### What you should do:
An exact, complete copy of the entries is what is needed.

Collected data:
╭──

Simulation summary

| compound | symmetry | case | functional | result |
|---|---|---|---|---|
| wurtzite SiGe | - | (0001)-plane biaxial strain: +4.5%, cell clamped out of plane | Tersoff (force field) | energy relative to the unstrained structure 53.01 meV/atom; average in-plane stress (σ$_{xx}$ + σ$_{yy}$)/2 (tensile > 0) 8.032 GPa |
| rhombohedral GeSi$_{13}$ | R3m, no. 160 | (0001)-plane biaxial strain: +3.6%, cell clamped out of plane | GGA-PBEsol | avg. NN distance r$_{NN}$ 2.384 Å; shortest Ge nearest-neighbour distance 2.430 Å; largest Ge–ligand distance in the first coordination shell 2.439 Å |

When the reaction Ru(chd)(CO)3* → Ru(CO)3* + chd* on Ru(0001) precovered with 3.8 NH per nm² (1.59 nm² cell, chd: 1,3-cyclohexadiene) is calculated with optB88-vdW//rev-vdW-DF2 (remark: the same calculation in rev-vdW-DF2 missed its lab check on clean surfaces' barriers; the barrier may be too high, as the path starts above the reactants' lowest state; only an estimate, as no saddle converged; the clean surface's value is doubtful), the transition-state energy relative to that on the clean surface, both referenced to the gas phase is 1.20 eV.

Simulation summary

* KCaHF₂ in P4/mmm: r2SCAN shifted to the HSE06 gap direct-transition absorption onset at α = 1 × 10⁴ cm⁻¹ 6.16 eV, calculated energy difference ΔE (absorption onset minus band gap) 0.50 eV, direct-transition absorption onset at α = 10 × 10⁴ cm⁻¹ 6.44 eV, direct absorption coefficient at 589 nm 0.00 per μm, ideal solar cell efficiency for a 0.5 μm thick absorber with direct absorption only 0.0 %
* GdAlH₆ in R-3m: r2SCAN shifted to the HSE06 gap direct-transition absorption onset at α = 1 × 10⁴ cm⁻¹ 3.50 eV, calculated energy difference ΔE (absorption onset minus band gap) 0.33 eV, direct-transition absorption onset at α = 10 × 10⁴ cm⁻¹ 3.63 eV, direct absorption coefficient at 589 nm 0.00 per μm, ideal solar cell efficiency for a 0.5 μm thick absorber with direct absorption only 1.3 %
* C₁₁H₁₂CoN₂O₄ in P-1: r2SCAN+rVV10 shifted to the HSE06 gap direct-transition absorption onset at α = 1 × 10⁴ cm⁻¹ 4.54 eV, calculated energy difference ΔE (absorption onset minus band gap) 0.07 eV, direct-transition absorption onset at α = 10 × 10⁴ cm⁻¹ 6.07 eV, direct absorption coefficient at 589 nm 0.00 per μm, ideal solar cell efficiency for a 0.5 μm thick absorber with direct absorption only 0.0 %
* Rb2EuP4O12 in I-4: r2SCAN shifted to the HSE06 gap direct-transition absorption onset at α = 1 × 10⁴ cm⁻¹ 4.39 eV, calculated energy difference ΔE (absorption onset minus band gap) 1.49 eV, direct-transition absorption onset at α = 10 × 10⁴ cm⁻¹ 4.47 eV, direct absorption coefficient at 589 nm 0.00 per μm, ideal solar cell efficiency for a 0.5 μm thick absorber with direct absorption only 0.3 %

╰──

### Output of the exercise:
Simulation summary

| compound | symmetry | case | functional | result |
|---|---|---|---|---|
| wurtzite SiGe | - | (0001)-plane biaxial strain: +4.5%, cell clamped out of plane | Tersoff (force field) | energy relative to the unstrained structure 53.01 meV/atom; average in-plane stress (σ$_{xx}$ + σ$_{yy}$)/2 (tensile > 0) 8.032 GPa |
| rhombohedral GeSi$_{13}$ | R3m, no. 160 | (0001)-plane biaxial strain: +3.6%, cell clamped out of plane | GGA-PBEsol | avg. NN distance r$_{NN}$ 2.384 Å; shortest Ge nearest-neighbour distance 2.430 Å; largest Ge–ligand distance in the first coordination shell 2.439 Å |

When the reaction Ru(chd)(CO)3* → Ru(CO)3* + chd* on Ru(0001) precovered with 3.8 NH per nm² (1.59 nm² cell, chd: 1,3-cyclohexadiene) is calculated with optB88-vdW//rev-vdW-DF2 (remark: the same calculation in rev-vdW-DF2 missed its lab check on clean surfaces' barriers; the barrier may be too high, as the path starts above the reactants' lowest state; only an estimate, as no saddle converged; the clean surface's value is doubtful), the transition-state energy relative to that on the clean surface, both referenced to the gas phase is 1.20 eV.

Simulation summary

* KCaHF₂ in P4/mmm: r2SCAN shifted to the HSE06 gap direct-transition absorption onset at α = 1 × 10⁴ cm⁻¹ 6.16 eV, calculated energy difference ΔE (absorption onset minus band gap) 0.50 eV, direct-transition absorption onset at α = 10 × 10⁴ cm⁻¹ 6.44 eV, direct absorption coefficient at 589 nm 0.00 per μm, ideal solar cell efficiency for a 0.5 μm thick absorber with direct absorption only 0.0 %
* GdAlH₆ in R-3m: r2SCAN shifted to the HSE06 gap direct-transition absorption onset at α = 1 × 10⁴ cm⁻¹ 3.50 eV, calculated energy difference ΔE (absorption onset minus band gap) 0.33 eV, direct-transition absorption onset at α = 10 × 10⁴ cm⁻¹ 3.63 eV, direct absorption coefficient at 589 nm 0.00 per μm, ideal solar cell efficiency for a 0.5 μm thick absorber with direct absorption only 1.3 %
* C₁₁H₁₂CoN₂O₄ in P-1: r2SCAN+rVV10 shifted to the HSE06 gap direct-transition absorption onset at α = 1 × 10⁴ cm⁻¹ 4.54 eV, calculated energy difference ΔE (absorption onset minus band gap) 0.07 eV, direct-transition absorption onset at α = 10 × 10⁴ cm⁻¹ 6.07 eV, direct absorption coefficient at 589 nm 0.00 per μm, ideal solar cell efficiency for a 0.5 μm thick absorber with direct absorption only 0.0 %
* Rb2EuP4O12 in I-4: r2SCAN shifted to the HSE06 gap direct-transition absorption onset at α = 1 × 10⁴ cm⁻¹ 4.39 eV, calculated energy difference ΔE (absorption onset minus band gap) 1.49 eV, direct-transition absorption onset at α = 10 × 10⁴ cm⁻¹ 4.47 eV, direct absorption coefficient at 589 nm 0.00 per μm, ideal solar cell efficiency for a 0.5 μm thick absorber with direct absorption only 0.3 %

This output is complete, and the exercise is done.